> _TASK ITEM_
Below are some records. Pull every line that contains the word "bulk".

Collection entries
··········

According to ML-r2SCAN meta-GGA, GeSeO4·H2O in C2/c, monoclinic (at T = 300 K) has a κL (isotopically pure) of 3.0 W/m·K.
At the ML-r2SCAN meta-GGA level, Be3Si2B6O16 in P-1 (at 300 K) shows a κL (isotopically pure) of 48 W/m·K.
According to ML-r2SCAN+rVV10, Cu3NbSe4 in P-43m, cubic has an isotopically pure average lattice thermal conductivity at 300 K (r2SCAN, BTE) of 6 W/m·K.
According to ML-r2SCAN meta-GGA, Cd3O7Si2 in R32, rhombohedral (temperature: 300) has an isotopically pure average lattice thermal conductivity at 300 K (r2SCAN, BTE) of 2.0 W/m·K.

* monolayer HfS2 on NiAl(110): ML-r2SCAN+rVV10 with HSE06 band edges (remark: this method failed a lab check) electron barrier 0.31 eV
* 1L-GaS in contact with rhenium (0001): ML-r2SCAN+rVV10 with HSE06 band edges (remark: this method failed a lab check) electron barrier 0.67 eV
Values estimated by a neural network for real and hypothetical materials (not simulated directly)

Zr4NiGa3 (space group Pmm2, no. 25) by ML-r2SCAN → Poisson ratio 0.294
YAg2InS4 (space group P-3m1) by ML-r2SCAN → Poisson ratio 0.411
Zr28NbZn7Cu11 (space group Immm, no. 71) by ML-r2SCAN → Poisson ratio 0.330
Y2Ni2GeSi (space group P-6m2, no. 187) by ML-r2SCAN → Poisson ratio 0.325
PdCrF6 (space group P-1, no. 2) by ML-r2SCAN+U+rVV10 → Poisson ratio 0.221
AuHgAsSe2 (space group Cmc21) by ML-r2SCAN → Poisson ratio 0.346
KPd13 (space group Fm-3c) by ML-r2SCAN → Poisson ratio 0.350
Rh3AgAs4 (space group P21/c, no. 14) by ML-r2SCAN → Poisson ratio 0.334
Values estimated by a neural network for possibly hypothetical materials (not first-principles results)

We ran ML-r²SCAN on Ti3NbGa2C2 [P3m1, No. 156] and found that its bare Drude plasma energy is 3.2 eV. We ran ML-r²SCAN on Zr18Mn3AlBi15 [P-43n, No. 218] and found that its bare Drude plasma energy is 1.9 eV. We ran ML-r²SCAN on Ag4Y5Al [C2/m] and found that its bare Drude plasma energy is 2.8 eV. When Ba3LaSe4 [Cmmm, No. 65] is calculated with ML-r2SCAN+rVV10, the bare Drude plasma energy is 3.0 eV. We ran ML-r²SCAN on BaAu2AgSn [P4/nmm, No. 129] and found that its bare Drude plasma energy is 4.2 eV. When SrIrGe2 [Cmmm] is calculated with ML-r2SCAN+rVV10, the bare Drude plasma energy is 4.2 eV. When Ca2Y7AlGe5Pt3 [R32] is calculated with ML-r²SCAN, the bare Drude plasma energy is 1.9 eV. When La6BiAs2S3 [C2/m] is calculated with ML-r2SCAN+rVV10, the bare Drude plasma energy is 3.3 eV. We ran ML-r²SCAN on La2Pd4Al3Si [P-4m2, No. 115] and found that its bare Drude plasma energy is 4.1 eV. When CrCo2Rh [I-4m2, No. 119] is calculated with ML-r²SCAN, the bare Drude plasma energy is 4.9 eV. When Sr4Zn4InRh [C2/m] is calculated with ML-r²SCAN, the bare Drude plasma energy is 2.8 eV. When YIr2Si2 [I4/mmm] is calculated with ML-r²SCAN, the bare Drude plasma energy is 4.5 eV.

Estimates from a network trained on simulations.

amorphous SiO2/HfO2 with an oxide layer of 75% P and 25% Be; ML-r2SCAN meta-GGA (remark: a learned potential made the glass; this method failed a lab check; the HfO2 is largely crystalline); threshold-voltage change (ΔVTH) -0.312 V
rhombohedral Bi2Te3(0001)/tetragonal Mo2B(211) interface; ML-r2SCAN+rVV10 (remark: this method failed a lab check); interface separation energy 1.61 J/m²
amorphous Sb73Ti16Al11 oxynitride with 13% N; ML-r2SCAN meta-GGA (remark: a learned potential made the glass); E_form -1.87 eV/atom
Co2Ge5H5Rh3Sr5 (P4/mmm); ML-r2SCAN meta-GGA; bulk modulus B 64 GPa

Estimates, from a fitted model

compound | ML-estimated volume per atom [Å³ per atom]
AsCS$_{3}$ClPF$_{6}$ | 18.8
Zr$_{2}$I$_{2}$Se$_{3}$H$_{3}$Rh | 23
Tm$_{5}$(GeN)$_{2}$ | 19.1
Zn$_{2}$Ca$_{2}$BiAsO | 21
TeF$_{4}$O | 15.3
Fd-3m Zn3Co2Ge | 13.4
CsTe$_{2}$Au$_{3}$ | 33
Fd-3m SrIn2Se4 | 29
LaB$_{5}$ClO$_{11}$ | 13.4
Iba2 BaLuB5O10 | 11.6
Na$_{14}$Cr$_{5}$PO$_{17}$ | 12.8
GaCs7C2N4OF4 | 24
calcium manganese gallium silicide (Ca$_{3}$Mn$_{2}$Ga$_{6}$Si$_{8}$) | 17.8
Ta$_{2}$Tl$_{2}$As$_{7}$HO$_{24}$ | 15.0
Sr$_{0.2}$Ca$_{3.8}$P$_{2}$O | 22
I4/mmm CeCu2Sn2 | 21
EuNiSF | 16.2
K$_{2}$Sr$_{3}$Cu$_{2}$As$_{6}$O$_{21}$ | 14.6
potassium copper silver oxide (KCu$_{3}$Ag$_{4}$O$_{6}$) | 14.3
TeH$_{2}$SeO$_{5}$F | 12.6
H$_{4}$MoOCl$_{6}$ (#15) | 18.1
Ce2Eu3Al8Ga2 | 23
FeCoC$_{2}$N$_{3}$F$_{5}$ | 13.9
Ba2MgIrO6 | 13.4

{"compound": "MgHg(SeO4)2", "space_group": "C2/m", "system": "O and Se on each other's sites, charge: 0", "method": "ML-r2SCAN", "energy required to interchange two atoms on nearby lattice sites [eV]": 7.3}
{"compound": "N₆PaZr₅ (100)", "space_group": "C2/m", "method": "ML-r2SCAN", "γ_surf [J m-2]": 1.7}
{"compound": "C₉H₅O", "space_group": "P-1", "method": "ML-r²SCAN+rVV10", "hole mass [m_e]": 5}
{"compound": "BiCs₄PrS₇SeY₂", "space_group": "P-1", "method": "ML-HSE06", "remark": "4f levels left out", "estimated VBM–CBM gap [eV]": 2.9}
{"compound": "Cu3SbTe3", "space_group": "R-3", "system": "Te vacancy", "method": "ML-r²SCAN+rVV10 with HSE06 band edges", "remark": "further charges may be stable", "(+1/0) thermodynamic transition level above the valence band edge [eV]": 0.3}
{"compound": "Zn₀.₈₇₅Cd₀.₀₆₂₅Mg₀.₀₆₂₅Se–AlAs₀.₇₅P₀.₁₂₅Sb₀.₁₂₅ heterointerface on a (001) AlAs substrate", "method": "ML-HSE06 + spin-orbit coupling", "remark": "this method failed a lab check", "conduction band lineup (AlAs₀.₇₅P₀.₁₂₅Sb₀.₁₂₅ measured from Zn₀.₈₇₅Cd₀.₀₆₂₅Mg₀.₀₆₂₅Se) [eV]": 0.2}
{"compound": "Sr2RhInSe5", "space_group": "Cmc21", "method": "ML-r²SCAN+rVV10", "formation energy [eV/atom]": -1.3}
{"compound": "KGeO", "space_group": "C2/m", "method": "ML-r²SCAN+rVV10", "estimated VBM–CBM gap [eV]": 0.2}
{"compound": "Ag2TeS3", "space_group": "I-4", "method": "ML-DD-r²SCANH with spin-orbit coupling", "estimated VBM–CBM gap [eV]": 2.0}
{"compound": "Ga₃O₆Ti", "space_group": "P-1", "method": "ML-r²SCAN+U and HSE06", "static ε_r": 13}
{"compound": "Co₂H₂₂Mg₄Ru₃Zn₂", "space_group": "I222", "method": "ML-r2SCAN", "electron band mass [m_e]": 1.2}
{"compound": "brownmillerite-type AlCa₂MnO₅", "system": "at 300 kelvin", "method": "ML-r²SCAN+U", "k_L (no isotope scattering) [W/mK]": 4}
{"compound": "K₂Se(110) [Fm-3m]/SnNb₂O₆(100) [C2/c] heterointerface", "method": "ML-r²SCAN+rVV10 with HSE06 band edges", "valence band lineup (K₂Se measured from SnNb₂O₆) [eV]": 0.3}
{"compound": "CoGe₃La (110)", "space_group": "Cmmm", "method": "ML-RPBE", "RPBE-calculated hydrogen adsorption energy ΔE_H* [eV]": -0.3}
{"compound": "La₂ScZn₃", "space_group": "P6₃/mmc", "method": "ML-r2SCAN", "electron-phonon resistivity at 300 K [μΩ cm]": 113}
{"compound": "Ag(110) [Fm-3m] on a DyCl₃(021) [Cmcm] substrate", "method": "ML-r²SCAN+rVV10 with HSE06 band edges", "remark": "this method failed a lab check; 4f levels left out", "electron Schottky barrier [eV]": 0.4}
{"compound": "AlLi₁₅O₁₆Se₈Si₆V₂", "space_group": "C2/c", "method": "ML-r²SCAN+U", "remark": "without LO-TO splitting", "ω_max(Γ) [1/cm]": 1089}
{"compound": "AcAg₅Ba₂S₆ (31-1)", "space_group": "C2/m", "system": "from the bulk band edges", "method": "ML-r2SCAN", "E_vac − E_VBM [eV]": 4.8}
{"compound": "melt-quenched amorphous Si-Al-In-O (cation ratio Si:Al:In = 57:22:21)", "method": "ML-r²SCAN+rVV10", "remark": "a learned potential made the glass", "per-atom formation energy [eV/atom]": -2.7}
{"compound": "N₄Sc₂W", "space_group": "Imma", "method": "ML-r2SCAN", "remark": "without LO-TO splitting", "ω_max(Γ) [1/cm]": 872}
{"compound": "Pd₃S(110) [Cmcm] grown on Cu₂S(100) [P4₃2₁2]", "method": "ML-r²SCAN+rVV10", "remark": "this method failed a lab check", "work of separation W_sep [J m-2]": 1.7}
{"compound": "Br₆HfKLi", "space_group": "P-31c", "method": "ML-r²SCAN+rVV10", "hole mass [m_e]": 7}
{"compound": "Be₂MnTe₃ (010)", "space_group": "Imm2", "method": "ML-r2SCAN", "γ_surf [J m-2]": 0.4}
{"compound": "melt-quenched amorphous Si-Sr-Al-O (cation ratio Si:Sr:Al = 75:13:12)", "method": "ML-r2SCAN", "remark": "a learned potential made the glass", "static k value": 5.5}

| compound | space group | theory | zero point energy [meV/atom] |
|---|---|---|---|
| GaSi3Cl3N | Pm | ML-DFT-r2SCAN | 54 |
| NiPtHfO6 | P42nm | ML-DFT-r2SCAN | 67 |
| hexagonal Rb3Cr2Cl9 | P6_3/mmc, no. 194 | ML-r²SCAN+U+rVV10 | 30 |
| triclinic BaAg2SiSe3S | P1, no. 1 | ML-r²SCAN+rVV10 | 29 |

··········

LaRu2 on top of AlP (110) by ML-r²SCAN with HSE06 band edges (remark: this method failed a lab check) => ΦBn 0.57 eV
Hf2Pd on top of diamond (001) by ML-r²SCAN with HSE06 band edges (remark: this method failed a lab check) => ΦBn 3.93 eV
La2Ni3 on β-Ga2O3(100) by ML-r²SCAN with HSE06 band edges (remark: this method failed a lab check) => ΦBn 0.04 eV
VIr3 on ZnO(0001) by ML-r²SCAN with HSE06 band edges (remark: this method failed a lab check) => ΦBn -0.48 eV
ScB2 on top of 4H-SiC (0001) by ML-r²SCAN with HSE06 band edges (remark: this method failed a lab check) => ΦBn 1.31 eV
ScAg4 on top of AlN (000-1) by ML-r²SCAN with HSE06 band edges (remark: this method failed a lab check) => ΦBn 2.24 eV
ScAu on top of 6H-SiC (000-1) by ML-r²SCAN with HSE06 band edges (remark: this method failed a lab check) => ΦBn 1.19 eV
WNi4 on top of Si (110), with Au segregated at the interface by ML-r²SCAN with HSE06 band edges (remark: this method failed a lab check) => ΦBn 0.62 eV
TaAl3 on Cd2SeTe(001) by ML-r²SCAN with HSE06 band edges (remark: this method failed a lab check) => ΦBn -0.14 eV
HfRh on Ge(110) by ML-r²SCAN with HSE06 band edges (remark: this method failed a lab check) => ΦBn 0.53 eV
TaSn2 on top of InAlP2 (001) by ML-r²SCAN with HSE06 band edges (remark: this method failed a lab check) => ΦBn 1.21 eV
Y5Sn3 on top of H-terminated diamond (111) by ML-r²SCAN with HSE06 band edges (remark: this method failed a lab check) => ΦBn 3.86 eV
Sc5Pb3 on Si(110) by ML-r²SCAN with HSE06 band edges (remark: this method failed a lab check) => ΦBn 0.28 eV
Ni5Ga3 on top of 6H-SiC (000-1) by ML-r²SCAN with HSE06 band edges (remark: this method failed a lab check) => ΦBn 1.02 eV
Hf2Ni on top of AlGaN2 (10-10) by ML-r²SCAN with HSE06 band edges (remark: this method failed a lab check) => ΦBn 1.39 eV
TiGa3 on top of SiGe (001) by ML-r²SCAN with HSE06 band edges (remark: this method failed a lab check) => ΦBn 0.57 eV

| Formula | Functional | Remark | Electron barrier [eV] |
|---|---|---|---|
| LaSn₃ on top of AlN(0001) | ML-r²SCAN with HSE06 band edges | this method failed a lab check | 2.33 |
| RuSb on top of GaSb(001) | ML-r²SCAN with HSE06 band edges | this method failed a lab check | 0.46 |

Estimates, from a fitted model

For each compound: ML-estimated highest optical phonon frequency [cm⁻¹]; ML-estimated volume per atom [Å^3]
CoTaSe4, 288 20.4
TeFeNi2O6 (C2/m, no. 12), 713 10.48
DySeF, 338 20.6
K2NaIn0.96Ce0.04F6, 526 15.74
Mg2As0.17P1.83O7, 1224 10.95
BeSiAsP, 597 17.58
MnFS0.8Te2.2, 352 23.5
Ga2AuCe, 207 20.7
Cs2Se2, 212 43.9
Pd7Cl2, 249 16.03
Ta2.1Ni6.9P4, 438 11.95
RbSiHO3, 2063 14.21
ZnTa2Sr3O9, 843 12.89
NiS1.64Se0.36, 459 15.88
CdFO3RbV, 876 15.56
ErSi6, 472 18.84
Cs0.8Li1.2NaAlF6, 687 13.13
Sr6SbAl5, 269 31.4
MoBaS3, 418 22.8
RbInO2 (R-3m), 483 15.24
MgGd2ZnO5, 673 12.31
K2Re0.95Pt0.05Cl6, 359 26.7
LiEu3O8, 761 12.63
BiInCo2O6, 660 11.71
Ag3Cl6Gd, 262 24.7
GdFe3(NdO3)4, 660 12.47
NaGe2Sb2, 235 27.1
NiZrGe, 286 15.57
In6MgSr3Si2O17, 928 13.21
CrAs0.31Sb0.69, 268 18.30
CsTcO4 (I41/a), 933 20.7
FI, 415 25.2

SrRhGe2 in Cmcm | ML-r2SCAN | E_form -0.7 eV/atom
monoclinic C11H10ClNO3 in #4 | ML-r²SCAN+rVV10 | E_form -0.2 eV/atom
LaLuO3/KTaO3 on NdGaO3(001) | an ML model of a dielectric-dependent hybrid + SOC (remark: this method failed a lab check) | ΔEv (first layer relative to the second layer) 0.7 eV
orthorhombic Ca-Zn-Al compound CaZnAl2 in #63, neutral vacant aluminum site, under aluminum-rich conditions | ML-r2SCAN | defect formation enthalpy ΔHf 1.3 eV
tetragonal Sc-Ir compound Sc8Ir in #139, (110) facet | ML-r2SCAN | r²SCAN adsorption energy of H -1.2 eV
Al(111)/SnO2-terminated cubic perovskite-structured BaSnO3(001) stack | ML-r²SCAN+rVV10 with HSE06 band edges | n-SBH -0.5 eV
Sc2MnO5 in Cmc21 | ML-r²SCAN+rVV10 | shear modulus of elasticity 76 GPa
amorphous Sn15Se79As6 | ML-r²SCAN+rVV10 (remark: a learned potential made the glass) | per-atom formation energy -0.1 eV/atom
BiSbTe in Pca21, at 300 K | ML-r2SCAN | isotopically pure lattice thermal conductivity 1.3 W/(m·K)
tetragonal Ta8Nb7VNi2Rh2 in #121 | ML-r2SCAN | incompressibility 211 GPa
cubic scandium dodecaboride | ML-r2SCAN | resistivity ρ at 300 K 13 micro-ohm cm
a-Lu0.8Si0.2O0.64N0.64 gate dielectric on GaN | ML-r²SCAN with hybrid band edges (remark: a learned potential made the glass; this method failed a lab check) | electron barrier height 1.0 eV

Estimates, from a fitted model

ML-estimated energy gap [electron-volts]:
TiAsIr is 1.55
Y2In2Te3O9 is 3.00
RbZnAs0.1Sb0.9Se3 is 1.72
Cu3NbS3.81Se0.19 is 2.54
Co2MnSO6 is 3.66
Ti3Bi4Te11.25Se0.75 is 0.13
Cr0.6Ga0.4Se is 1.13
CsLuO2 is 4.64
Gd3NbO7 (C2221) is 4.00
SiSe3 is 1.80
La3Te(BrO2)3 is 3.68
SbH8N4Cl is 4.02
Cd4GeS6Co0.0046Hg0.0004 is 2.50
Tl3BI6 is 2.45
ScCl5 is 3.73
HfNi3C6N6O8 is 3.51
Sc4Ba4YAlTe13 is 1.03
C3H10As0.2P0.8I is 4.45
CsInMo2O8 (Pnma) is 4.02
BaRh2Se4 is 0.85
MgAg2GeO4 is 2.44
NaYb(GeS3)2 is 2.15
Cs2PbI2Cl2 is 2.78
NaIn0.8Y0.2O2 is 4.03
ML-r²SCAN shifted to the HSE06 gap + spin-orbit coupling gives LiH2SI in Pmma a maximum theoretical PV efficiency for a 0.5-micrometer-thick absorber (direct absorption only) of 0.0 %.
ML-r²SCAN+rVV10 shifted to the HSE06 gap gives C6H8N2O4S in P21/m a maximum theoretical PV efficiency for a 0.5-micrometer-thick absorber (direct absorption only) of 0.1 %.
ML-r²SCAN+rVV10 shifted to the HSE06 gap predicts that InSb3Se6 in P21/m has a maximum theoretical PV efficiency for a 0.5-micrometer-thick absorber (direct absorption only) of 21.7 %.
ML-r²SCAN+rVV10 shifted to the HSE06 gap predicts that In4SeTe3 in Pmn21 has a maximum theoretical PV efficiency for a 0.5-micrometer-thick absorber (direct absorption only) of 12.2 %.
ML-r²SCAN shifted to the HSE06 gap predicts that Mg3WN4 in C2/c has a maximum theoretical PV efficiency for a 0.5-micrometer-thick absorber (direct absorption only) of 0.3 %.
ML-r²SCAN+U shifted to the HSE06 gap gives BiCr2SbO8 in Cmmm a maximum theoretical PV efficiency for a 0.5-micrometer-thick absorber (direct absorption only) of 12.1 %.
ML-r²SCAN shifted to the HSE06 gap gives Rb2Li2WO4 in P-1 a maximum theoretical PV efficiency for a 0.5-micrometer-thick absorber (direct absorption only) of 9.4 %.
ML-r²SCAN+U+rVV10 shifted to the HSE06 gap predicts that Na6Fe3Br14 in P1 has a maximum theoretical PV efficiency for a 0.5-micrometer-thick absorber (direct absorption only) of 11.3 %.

··········

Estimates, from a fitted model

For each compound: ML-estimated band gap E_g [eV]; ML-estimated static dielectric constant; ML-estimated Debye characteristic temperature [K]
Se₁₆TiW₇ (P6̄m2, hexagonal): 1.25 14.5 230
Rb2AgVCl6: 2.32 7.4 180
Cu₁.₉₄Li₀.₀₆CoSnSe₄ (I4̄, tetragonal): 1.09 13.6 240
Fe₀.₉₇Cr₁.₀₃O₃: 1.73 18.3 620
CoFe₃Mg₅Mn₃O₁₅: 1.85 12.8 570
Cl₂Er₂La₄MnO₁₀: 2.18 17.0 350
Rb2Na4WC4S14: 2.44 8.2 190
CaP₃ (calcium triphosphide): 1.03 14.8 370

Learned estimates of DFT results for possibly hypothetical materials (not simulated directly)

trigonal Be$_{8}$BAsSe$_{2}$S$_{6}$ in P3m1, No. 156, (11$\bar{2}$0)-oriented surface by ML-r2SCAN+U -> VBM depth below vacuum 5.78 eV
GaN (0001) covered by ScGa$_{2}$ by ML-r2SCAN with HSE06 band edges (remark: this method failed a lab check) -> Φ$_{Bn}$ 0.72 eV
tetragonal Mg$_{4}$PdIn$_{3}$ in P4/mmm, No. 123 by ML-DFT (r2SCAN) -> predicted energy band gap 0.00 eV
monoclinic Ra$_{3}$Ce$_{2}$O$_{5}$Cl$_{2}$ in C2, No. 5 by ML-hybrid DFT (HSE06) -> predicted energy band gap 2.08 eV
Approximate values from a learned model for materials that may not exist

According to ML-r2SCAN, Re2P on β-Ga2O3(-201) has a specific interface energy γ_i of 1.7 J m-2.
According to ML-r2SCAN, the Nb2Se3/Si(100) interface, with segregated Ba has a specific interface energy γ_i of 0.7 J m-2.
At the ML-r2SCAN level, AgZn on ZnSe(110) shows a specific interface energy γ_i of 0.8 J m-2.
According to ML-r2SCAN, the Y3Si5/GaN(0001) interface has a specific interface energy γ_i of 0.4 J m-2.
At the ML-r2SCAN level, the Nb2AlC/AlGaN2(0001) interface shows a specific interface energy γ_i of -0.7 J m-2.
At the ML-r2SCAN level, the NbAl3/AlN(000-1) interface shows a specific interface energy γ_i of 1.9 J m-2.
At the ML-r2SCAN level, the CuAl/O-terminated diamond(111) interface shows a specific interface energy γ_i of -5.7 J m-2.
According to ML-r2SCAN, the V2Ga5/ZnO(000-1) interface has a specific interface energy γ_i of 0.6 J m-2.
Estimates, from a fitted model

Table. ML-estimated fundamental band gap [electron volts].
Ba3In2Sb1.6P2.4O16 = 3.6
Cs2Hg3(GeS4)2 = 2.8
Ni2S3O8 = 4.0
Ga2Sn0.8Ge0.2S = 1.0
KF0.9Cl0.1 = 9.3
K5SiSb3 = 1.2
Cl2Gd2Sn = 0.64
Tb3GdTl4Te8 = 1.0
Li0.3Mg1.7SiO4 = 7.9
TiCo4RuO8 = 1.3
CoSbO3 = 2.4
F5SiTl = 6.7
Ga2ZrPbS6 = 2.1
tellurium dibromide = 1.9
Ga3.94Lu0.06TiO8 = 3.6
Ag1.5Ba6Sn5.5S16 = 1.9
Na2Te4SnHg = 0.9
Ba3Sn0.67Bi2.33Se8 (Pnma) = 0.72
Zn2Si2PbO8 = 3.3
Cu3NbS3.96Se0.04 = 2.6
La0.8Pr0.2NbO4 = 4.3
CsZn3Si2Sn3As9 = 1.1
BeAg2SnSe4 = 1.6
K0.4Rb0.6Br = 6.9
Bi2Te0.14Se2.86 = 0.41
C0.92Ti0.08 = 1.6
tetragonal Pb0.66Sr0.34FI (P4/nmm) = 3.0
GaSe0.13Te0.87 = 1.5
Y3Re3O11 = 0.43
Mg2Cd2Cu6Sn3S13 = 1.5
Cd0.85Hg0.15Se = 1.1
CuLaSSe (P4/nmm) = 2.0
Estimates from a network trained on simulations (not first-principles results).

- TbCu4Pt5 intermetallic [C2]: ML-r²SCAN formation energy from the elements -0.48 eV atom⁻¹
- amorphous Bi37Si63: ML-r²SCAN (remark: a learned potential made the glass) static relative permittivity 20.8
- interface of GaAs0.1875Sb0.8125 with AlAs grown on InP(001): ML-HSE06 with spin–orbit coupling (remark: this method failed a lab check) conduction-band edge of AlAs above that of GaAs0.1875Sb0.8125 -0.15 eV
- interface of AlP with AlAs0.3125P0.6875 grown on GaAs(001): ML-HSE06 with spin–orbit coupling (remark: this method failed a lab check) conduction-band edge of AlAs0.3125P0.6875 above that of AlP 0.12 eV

··········

> _OUTPUT OF THE EXERCISE_
Co2Ge5H5Rh3Sr5 (P4/mmm); ML-r2SCAN meta-GGA; bulk modulus B 64 GPa
{"compound": "AcAg₅Ba₂S₆ (31-1)", "space_group": "C2/m", "system": "from the bulk band edges", "method": "ML-r2SCAN", "E_vac − E_VBM [eV]": 4.8}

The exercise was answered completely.